Task item:
Pull each line containing "learned" out of the data and copy it.

Stored data entries
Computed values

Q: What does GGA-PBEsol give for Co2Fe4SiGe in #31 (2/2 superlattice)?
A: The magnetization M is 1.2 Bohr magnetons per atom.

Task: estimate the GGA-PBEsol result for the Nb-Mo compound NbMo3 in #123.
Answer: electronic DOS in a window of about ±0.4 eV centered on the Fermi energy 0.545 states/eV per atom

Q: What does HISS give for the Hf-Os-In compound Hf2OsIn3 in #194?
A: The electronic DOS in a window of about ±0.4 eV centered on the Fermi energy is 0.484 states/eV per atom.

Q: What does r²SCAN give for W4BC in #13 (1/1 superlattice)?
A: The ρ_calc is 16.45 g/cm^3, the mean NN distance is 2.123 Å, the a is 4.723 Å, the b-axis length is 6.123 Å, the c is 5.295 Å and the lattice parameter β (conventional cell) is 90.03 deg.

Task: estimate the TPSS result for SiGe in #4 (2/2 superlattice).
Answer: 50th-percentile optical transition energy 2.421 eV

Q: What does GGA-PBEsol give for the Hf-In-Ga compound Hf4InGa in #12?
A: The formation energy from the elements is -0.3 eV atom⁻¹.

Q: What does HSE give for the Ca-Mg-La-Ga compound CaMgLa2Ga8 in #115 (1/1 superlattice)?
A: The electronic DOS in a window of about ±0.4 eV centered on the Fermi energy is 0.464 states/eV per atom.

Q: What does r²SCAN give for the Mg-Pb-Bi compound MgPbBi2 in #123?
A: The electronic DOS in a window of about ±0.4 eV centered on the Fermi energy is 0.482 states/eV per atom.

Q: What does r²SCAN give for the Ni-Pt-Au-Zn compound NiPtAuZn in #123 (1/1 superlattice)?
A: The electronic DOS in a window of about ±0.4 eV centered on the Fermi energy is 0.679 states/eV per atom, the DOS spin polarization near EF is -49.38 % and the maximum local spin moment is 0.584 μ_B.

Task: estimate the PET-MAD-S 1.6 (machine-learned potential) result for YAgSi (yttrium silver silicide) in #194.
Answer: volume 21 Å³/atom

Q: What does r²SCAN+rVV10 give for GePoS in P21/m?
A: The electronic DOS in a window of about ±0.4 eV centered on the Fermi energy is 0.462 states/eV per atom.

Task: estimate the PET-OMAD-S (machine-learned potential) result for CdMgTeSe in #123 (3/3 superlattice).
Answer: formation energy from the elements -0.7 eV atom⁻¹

Your response:
Task: estimate the PET-MAD-S 1.6 (machine-learned potential) result for YAgSi (yttrium silver silicide) in #194.
Task: estimate the PET-OMAD-S (machine-learned potential) result for CdMgTeSe in #123 (3/3 superlattice).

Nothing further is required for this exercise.